*ACTION ITEM*: Nothing but the line holding "Task: estimate the ML-DD-RSH-CAM result for a silicon" and the lines after it, through the end of the records, should be set down, each exactly as it is.

*AVAILABLE DATA*:
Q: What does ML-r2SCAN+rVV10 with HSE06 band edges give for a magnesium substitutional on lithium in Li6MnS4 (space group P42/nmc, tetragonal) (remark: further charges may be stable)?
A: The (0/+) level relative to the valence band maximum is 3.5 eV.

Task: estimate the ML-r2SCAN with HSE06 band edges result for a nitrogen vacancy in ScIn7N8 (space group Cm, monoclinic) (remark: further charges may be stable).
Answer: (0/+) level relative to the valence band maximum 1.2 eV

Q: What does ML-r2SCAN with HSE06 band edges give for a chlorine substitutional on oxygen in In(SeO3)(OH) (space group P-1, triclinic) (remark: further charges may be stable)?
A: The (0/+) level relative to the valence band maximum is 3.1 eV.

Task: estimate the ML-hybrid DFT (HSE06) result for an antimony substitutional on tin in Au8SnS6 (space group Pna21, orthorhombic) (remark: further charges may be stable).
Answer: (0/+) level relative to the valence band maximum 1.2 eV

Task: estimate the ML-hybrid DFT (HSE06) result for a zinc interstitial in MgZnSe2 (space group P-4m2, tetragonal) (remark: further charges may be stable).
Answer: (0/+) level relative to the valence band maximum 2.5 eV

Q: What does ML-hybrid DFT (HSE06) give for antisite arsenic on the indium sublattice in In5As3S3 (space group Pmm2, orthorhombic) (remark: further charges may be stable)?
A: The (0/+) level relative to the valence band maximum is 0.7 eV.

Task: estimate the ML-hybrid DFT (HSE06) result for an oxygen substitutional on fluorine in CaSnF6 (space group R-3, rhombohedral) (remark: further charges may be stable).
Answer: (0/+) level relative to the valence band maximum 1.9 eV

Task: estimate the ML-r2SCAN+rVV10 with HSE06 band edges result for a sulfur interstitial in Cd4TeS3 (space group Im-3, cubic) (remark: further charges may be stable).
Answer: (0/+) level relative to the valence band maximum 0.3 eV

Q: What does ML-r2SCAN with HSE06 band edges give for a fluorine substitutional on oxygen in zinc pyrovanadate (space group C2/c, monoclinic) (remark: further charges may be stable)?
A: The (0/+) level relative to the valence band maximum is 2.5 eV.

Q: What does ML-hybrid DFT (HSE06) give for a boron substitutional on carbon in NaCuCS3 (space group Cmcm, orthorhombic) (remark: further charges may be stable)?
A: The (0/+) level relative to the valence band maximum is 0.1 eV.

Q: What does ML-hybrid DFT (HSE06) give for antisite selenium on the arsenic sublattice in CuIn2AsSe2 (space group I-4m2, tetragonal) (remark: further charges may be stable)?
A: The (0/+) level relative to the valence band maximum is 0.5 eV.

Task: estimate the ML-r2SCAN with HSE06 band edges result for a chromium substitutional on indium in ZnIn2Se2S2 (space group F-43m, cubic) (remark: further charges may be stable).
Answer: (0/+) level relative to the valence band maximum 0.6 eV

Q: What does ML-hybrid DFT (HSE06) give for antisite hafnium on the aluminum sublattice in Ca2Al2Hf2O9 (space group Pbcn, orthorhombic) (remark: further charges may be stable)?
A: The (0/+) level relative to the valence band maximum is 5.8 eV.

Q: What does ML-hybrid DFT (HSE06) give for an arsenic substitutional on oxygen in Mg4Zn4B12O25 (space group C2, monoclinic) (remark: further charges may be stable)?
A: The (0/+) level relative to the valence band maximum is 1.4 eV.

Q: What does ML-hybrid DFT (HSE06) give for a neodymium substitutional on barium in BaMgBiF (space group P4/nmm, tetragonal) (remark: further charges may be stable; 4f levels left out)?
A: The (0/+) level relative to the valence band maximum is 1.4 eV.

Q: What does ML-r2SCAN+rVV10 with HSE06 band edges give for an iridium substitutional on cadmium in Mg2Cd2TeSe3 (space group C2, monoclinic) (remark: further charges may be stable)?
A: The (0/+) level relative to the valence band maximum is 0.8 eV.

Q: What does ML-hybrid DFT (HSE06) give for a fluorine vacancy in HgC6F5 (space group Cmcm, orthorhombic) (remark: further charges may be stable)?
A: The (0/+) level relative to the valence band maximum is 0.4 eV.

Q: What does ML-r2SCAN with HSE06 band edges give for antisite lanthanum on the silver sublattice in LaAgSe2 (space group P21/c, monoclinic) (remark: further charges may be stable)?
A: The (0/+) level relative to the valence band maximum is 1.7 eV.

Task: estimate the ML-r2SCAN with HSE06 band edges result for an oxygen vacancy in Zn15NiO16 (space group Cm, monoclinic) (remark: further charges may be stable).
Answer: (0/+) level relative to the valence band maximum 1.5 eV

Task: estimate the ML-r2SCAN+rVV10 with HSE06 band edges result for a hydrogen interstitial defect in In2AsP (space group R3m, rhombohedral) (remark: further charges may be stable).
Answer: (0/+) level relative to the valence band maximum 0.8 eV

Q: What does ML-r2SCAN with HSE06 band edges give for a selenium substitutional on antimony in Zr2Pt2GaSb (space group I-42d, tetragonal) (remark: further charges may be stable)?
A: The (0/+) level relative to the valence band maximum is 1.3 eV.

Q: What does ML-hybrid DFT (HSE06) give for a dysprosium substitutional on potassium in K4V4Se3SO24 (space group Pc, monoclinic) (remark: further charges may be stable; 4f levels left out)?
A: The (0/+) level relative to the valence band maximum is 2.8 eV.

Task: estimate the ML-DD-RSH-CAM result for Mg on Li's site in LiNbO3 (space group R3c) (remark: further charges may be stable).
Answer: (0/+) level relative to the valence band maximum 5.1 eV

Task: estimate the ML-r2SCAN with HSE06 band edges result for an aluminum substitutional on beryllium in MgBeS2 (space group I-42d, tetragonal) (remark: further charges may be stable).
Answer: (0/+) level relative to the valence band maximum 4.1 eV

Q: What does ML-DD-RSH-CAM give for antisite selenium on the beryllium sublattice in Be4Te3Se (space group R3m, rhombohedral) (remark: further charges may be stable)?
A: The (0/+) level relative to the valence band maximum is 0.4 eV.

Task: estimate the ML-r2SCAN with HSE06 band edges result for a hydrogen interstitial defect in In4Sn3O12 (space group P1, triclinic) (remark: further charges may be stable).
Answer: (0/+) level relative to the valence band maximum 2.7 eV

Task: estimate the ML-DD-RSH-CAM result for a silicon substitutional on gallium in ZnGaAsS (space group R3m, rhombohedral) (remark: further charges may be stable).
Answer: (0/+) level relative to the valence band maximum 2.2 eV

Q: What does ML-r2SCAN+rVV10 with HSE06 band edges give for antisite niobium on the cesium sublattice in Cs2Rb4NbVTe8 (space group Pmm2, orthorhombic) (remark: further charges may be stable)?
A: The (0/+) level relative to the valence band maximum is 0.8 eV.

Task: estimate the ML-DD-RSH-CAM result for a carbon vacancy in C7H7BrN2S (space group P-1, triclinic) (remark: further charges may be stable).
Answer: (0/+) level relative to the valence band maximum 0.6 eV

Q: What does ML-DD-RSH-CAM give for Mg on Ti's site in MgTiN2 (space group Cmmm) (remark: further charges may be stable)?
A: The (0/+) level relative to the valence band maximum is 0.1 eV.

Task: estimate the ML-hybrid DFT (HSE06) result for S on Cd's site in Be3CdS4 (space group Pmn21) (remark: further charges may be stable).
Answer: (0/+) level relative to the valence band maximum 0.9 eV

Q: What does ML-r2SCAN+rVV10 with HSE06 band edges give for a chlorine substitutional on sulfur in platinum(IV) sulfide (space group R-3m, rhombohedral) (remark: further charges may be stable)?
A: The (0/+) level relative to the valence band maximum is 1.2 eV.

*RESULT*:
Task: estimate the ML-DD-RSH-CAM result for a silicon substitutional on gallium in ZnGaAsS (space group R3m, rhombohedral) (remark: further charges may be stable).
Answer: (0/+) level relative to the valence band maximum 2.2 eV

Q: What does ML-r2SCAN+rVV10 with HSE06 band edges give for antisite niobium on the cesium sublattice in Cs2Rb4NbVTe8 (space group Pmm2, orthorhombic) (remark: further charges may be stable)?
A: The (0/+) level relative to the valence band maximum is 0.8 eV.

Task: estimate the ML-DD-RSH-CAM result for a carbon vacancy in C7H7BrN2S (space group P-1, triclinic) (remark: further charges may be stable).
Answer: (0/+) level relative to the valence band maximum 0.6 eV

Q: What does ML-DD-RSH-CAM give for Mg on Ti's site in MgTiN2 (space group Cmmm) (remark: further charges may be stable)?
A: The (0/+) level relative to the valence band maximum is 0.1 eV.

Task: estimate the ML-hybrid DFT (HSE06) result for S on Cd's site in Be3CdS4 (space group Pmn21) (remark: further charges may be stable).
Answer: (0/+) level relative to the valence band maximum 0.9 eV

Q: What does ML-r2SCAN+rVV10 with HSE06 band edges give for a chlorine substitutional on sulfur in platinum(IV) sulfide (space group R-3m, rhombohedral) (remark: further charges may be stable)?
A: The (0/+) level relative to the valence band maximum is 1.2 eV.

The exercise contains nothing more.